Work request — The response should consist solely of the lines running from the line with "2 cells of Si(110)" to the end of the data, retyped exactly.

Given data —
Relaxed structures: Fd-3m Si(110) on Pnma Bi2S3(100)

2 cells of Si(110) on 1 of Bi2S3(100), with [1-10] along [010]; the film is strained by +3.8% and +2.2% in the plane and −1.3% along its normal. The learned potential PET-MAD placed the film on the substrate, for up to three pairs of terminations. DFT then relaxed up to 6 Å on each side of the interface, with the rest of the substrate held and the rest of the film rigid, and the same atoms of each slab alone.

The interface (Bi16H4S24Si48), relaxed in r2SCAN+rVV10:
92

Expected answer —
2 cells of Si(110) on 1 of Bi2S3(100), with [1-10] along [010]; the film is strained by +3.8% and +2.2% in the plane and −1.3% along its normal. The learned potential PET-MAD placed the film on the substrate, for up to three pairs of terminations. DFT then relaxed up to 6 Å on each side of the interface, with the rest of the substrate held and the rest of the film rigid, and the same atoms of each slab alone.

The interface (Bi16H4S24Si48), relaxed in r2SCAN+rVV10:
92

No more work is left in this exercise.